Work required:
Give back every line of the data below exactly.

Records for the exercise: Begin

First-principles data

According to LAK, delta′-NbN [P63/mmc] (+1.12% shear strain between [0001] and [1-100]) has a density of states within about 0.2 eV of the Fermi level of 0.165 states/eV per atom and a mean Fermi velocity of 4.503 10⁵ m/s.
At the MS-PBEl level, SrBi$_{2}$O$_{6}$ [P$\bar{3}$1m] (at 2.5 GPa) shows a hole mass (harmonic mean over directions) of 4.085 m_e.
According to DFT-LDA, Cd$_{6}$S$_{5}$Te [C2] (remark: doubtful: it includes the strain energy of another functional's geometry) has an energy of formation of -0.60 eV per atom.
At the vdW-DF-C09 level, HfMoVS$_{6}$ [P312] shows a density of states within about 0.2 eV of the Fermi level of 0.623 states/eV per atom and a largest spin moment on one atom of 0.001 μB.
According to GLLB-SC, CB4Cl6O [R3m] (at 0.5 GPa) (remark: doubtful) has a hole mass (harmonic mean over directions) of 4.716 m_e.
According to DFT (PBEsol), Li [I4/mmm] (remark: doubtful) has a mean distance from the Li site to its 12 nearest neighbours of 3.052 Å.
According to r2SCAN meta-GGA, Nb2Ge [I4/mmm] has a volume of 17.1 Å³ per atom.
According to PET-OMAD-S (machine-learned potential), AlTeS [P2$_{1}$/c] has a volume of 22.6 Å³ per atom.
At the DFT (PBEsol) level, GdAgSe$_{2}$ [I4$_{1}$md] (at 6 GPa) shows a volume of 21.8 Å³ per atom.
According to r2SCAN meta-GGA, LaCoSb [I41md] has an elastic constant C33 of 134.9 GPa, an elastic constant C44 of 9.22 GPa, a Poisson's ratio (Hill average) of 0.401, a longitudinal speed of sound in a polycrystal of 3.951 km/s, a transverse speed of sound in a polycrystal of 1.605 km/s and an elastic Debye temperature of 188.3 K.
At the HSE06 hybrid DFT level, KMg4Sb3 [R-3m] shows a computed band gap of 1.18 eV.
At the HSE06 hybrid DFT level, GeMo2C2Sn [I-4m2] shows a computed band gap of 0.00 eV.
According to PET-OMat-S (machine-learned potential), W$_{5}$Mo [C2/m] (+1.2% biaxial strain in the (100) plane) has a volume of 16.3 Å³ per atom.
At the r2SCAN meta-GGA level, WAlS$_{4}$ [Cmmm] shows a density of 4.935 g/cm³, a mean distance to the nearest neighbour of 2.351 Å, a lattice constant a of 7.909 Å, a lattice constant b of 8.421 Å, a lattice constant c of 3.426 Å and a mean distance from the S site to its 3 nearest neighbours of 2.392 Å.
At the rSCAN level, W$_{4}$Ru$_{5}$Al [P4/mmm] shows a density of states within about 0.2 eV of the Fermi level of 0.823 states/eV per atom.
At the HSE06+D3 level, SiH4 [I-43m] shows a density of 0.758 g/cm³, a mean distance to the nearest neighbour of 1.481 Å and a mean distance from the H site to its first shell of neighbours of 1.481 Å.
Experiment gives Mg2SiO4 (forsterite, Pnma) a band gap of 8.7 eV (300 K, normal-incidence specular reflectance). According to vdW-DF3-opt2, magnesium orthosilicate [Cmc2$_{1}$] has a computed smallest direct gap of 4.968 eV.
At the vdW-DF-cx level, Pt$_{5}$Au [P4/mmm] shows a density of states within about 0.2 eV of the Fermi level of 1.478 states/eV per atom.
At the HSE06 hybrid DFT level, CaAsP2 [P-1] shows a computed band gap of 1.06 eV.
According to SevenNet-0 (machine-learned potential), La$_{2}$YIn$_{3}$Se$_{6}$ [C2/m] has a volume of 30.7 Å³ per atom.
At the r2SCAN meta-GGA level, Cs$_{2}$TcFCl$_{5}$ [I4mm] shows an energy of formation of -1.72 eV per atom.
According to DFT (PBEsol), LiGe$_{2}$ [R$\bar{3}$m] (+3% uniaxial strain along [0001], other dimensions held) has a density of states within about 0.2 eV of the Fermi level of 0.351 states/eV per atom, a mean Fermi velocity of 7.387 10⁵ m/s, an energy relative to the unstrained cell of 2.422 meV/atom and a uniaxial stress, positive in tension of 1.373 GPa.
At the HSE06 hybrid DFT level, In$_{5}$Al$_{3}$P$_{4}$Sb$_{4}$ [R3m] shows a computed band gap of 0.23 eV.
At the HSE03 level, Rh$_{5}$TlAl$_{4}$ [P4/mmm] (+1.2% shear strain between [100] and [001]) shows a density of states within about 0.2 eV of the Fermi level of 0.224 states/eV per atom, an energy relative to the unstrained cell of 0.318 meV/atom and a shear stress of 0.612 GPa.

Records for the exercise: End

Task solution:
First-principles data

According to LAK, delta′-NbN [P63/mmc] (+1.12% shear strain between [0001] and [1-100]) has a density of states within about 0.2 eV of the Fermi level of 0.165 states/eV per atom and a mean Fermi velocity of 4.503 10⁵ m/s.
At the MS-PBEl level, SrBi$_{2}$O$_{6}$ [P$\bar{3}$1m] (at 2.5 GPa) shows a hole mass (harmonic mean over directions) of 4.085 m_e.
According to DFT-LDA, Cd$_{6}$S$_{5}$Te [C2] (remark: doubtful: it includes the strain energy of another functional's geometry) has an energy of formation of -0.60 eV per atom.
At the vdW-DF-C09 level, HfMoVS$_{6}$ [P312] shows a density of states within about 0.2 eV of the Fermi level of 0.623 states/eV per atom and a largest spin moment on one atom of 0.001 μB.
According to GLLB-SC, CB4Cl6O [R3m] (at 0.5 GPa) (remark: doubtful) has a hole mass (harmonic mean over directions) of 4.716 m_e.
According to DFT (PBEsol), Li [I4/mmm] (remark: doubtful) has a mean distance from the Li site to its 12 nearest neighbours of 3.052 Å.
According to r2SCAN meta-GGA, Nb2Ge [I4/mmm] has a volume of 17.1 Å³ per atom.
According to PET-OMAD-S (machine-learned potential), AlTeS [P2$_{1}$/c] has a volume of 22.6 Å³ per atom.
At the DFT (PBEsol) level, GdAgSe$_{2}$ [I4$_{1}$md] (at 6 GPa) shows a volume of 21.8 Å³ per atom.
According to r2SCAN meta-GGA, LaCoSb [I41md] has an elastic constant C33 of 134.9 GPa, an elastic constant C44 of 9.22 GPa, a Poisson's ratio (Hill average) of 0.401, a longitudinal speed of sound in a polycrystal of 3.951 km/s, a transverse speed of sound in a polycrystal of 1.605 km/s and an elastic Debye temperature of 188.3 K.
At the HSE06 hybrid DFT level, KMg4Sb3 [R-3m] shows a computed band gap of 1.18 eV.
At the HSE06 hybrid DFT level, GeMo2C2Sn [I-4m2] shows a computed band gap of 0.00 eV.
According to PET-OMat-S (machine-learned potential), W$_{5}$Mo [C2/m] (+1.2% biaxial strain in the (100) plane) has a volume of 16.3 Å³ per atom.
At the r2SCAN meta-GGA level, WAlS$_{4}$ [Cmmm] shows a density of 4.935 g/cm³, a mean distance to the nearest neighbour of 2.351 Å, a lattice constant a of 7.909 Å, a lattice constant b of 8.421 Å, a lattice constant c of 3.426 Å and a mean distance from the S site to its 3 nearest neighbours of 2.392 Å.
At the rSCAN level, W$_{4}$Ru$_{5}$Al [P4/mmm] shows a density of states within about 0.2 eV of the Fermi level of 0.823 states/eV per atom.
At the HSE06+D3 level, SiH4 [I-43m] shows a density of 0.758 g/cm³, a mean distance to the nearest neighbour of 1.481 Å and a mean distance from the H site to its first shell of neighbours of 1.481 Å.
Experiment gives Mg2SiO4 (forsterite, Pnma) a band gap of 8.7 eV (300 K, normal-incidence specular reflectance). According to vdW-DF3-opt2, magnesium orthosilicate [Cmc2$_{1}$] has a computed smallest direct gap of 4.968 eV.
At the vdW-DF-cx level, Pt$_{5}$Au [P4/mmm] shows a density of states within about 0.2 eV of the Fermi level of 1.478 states/eV per atom.
At the HSE06 hybrid DFT level, CaAsP2 [P-1] shows a computed band gap of 1.06 eV.
According to SevenNet-0 (machine-learned potential), La$_{2}$YIn$_{3}$Se$_{6}$ [C2/m] has a volume of 30.7 Å³ per atom.
At the r2SCAN meta-GGA level, Cs$_{2}$TcFCl$_{5}$ [I4mm] shows an energy of formation of -1.72 eV per atom.
According to DFT (PBEsol), LiGe$_{2}$ [R$\bar{3}$m] (+3% uniaxial strain along [0001], other dimensions held) has a density of states within about 0.2 eV of the Fermi level of 0.351 states/eV per atom, a mean Fermi velocity of 7.387 10⁵ m/s, an energy relative to the unstrained cell of 2.422 meV/atom and a uniaxial stress, positive in tension of 1.373 GPa.
At the HSE06 hybrid DFT level, In$_{5}$Al$_{3}$P$_{4}$Sb$_{4}$ [R3m] shows a computed band gap of 0.23 eV.
At the HSE03 level, Rh$_{5}$TlAl$_{4}$ [P4/mmm] (+1.2% shear strain between [100] and [001]) shows a density of states within about 0.2 eV of the Fermi level of 0.224 states/eV per atom, an energy relative to the unstrained cell of 0.318 meV/atom and a shear stress of 0.612 GPa.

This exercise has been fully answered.